**Task description**
Every record must be restated exactly as written.

**Entries provided**
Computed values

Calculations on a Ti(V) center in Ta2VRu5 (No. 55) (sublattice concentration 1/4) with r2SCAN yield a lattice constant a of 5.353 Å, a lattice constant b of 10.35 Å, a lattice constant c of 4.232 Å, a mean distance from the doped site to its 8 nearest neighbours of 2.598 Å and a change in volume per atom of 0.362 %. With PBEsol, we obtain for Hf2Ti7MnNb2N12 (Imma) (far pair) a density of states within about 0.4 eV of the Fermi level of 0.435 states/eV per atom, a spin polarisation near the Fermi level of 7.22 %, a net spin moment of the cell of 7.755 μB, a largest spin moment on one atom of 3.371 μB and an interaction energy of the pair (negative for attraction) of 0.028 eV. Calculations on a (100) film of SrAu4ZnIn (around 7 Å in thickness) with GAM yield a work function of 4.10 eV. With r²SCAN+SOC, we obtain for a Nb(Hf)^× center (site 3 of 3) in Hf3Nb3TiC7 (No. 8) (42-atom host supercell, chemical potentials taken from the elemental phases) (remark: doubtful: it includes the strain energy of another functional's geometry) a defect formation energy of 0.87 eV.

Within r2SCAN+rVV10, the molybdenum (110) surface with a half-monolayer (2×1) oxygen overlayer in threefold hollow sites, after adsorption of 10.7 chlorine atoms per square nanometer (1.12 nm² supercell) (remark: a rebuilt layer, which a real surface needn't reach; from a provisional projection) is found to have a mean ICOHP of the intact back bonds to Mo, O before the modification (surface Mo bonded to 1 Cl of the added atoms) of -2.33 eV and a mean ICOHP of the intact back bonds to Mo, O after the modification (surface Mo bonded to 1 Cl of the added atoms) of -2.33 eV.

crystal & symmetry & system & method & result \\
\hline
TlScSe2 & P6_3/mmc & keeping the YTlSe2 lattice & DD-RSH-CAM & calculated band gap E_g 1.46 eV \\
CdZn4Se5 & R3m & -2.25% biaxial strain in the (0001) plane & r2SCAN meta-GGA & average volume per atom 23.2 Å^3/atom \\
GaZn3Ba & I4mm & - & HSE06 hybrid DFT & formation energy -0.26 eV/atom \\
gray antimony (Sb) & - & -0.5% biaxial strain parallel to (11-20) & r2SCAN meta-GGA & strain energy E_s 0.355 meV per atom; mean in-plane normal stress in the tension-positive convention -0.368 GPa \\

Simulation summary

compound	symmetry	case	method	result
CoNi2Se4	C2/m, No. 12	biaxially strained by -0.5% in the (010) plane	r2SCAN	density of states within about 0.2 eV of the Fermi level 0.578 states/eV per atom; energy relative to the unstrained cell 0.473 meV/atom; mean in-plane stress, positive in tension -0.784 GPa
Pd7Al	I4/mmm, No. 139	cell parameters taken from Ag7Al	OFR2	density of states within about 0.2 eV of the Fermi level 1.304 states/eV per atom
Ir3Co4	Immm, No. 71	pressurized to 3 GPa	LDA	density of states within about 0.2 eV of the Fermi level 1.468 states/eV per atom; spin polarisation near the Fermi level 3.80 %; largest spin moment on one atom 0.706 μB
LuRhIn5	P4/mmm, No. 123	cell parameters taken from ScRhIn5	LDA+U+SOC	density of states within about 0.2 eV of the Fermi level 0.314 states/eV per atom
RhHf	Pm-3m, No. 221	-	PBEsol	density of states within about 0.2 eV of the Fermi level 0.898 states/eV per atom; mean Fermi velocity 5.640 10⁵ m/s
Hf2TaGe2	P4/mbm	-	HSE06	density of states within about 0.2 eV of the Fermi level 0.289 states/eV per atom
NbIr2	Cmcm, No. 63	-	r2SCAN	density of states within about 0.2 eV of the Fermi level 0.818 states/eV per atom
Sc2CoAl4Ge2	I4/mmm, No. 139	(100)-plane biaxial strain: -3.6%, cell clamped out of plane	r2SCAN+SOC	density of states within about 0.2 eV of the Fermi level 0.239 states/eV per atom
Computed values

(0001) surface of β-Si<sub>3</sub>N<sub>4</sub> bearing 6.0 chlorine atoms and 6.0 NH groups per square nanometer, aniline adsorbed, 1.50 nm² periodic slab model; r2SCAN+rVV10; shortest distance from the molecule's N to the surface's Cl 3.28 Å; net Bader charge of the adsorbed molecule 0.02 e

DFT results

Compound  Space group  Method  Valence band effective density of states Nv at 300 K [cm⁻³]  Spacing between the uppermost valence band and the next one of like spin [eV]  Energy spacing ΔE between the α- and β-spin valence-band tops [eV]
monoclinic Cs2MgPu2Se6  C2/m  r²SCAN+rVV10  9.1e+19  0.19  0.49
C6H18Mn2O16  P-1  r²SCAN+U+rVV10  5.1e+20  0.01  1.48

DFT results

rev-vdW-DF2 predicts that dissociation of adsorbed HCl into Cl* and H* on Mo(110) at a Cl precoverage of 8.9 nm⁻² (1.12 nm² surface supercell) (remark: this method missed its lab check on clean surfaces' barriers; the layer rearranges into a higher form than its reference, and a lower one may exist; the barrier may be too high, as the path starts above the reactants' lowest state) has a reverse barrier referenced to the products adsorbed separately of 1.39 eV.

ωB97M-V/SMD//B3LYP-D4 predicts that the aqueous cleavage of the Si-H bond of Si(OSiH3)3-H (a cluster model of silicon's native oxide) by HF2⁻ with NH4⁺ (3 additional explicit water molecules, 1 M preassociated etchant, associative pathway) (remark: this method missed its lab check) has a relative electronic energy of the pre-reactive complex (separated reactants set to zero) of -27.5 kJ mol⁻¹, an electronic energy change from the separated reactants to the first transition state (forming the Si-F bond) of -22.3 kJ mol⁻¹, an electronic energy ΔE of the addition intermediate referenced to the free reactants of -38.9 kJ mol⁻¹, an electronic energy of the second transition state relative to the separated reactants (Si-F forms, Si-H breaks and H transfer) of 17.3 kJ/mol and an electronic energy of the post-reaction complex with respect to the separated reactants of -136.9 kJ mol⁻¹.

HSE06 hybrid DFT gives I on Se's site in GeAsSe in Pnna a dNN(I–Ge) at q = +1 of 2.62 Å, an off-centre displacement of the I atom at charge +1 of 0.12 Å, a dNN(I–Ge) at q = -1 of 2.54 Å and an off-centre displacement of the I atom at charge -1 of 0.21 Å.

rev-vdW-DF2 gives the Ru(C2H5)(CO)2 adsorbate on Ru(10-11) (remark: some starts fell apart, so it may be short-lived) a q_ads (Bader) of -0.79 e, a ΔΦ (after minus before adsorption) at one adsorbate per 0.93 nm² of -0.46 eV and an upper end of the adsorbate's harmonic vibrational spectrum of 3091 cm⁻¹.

**Problem solution**
Computed values

Calculations on a Ti(V) center in Ta2VRu5 (No. 55) (sublattice concentration 1/4) with r2SCAN yield a lattice constant a of 5.353 Å, a lattice constant b of 10.35 Å, a lattice constant c of 4.232 Å, a mean distance from the doped site to its 8 nearest neighbours of 2.598 Å and a change in volume per atom of 0.362 %. With PBEsol, we obtain for Hf2Ti7MnNb2N12 (Imma) (far pair) a density of states within about 0.4 eV of the Fermi level of 0.435 states/eV per atom, a spin polarisation near the Fermi level of 7.22 %, a net spin moment of the cell of 7.755 μB, a largest spin moment on one atom of 3.371 μB and an interaction energy of the pair (negative for attraction) of 0.028 eV. Calculations on a (100) film of SrAu4ZnIn (around 7 Å in thickness) with GAM yield a work function of 4.10 eV. With r²SCAN+SOC, we obtain for a Nb(Hf)^× center (site 3 of 3) in Hf3Nb3TiC7 (No. 8) (42-atom host supercell, chemical potentials taken from the elemental phases) (remark: doubtful: it includes the strain energy of another functional's geometry) a defect formation energy of 0.87 eV.

Within r2SCAN+rVV10, the molybdenum (110) surface with a half-monolayer (2×1) oxygen overlayer in threefold hollow sites, after adsorption of 10.7 chlorine atoms per square nanometer (1.12 nm² supercell) (remark: a rebuilt layer, which a real surface needn't reach; from a provisional projection) is found to have a mean ICOHP of the intact back bonds to Mo, O before the modification (surface Mo bonded to 1 Cl of the added atoms) of -2.33 eV and a mean ICOHP of the intact back bonds to Mo, O after the modification (surface Mo bonded to 1 Cl of the added atoms) of -2.33 eV.

crystal & symmetry & system & method & result \\
\hline
TlScSe2 & P6_3/mmc & keeping the YTlSe2 lattice & DD-RSH-CAM & calculated band gap E_g 1.46 eV \\
CdZn4Se5 & R3m & -2.25% biaxial strain in the (0001) plane & r2SCAN meta-GGA & average volume per atom 23.2 Å^3/atom \\
GaZn3Ba & I4mm & - & HSE06 hybrid DFT & formation energy -0.26 eV/atom \\
gray antimony (Sb) & - & -0.5% biaxial strain parallel to (11-20) & r2SCAN meta-GGA & strain energy E_s 0.355 meV per atom; mean in-plane normal stress in the tension-positive convention -0.368 GPa \\

Simulation summary

compound	symmetry	case	method	result
CoNi2Se4	C2/m, No. 12	biaxially strained by -0.5% in the (010) plane	r2SCAN	density of states within about 0.2 eV of the Fermi level 0.578 states/eV per atom; energy relative to the unstrained cell 0.473 meV/atom; mean in-plane stress, positive in tension -0.784 GPa
Pd7Al	I4/mmm, No. 139	cell parameters taken from Ag7Al	OFR2	density of states within about 0.2 eV of the Fermi level 1.304 states/eV per atom
Ir3Co4	Immm, No. 71	pressurized to 3 GPa	LDA	density of states within about 0.2 eV of the Fermi level 1.468 states/eV per atom; spin polarisation near the Fermi level 3.80 %; largest spin moment on one atom 0.706 μB
LuRhIn5	P4/mmm, No. 123	cell parameters taken from ScRhIn5	LDA+U+SOC	density of states within about 0.2 eV of the Fermi level 0.314 states/eV per atom
RhHf	Pm-3m, No. 221	-	PBEsol	density of states within about 0.2 eV of the Fermi level 0.898 states/eV per atom; mean Fermi velocity 5.640 10⁵ m/s
Hf2TaGe2	P4/mbm	-	HSE06	density of states within about 0.2 eV of the Fermi level 0.289 states/eV per atom
NbIr2	Cmcm, No. 63	-	r2SCAN	density of states within about 0.2 eV of the Fermi level 0.818 states/eV per atom
Sc2CoAl4Ge2	I4/mmm, No. 139	(100)-plane biaxial strain: -3.6%, cell clamped out of plane	r2SCAN+SOC	density of states within about 0.2 eV of the Fermi level 0.239 states/eV per atom
Computed values

(0001) surface of β-Si<sub>3</sub>N<sub>4</sub> bearing 6.0 chlorine atoms and 6.0 NH groups per square nanometer, aniline adsorbed, 1.50 nm² periodic slab model; r2SCAN+rVV10; shortest distance from the molecule's N to the surface's Cl 3.28 Å; net Bader charge of the adsorbed molecule 0.02 e

DFT results

Compound  Space group  Method  Valence band effective density of states Nv at 300 K [cm⁻³]  Spacing between the uppermost valence band and the next one of like spin [eV]  Energy spacing ΔE between the α- and β-spin valence-band tops [eV]
monoclinic Cs2MgPu2Se6  C2/m  r²SCAN+rVV10  9.1e+19  0.19  0.49
C6H18Mn2O16  P-1  r²SCAN+U+rVV10  5.1e+20  0.01  1.48

DFT results

rev-vdW-DF2 predicts that dissociation of adsorbed HCl into Cl* and H* on Mo(110) at a Cl precoverage of 8.9 nm⁻² (1.12 nm² surface supercell) (remark: this method missed its lab check on clean surfaces' barriers; the layer rearranges into a higher form than its reference, and a lower one may exist; the barrier may be too high, as the path starts above the reactants' lowest state) has a reverse barrier referenced to the products adsorbed separately of 1.39 eV.

ωB97M-V/SMD//B3LYP-D4 predicts that the aqueous cleavage of the Si-H bond of Si(OSiH3)3-H (a cluster model of silicon's native oxide) by HF2⁻ with NH4⁺ (3 additional explicit water molecules, 1 M preassociated etchant, associative pathway) (remark: this method missed its lab check) has a relative electronic energy of the pre-reactive complex (separated reactants set to zero) of -27.5 kJ mol⁻¹, an electronic energy change from the separated reactants to the first transition state (forming the Si-F bond) of -22.3 kJ mol⁻¹, an electronic energy ΔE of the addition intermediate referenced to the free reactants of -38.9 kJ mol⁻¹, an electronic energy of the second transition state relative to the separated reactants (Si-F forms, Si-H breaks and H transfer) of 17.3 kJ/mol and an electronic energy of the post-reaction complex with respect to the separated reactants of -136.9 kJ mol⁻¹.

HSE06 hybrid DFT gives I on Se's site in GeAsSe in Pnna a dNN(I–Ge) at q = +1 of 2.62 Å, an off-centre displacement of the I atom at charge +1 of 0.12 Å, a dNN(I–Ge) at q = -1 of 2.54 Å and an off-centre displacement of the I atom at charge -1 of 0.21 Å.

rev-vdW-DF2 gives the Ru(C2H5)(CO)2 adsorbate on Ru(10-11) (remark: some starts fell apart, so it may be short-lived) a q_ads (Bader) of -0.79 e, a ΔΦ (after minus before adsorption) at one adsorbate per 0.93 nm² of -0.46 eV and an upper end of the adsorbate's harmonic vibrational spectrum of 3091 cm⁻¹.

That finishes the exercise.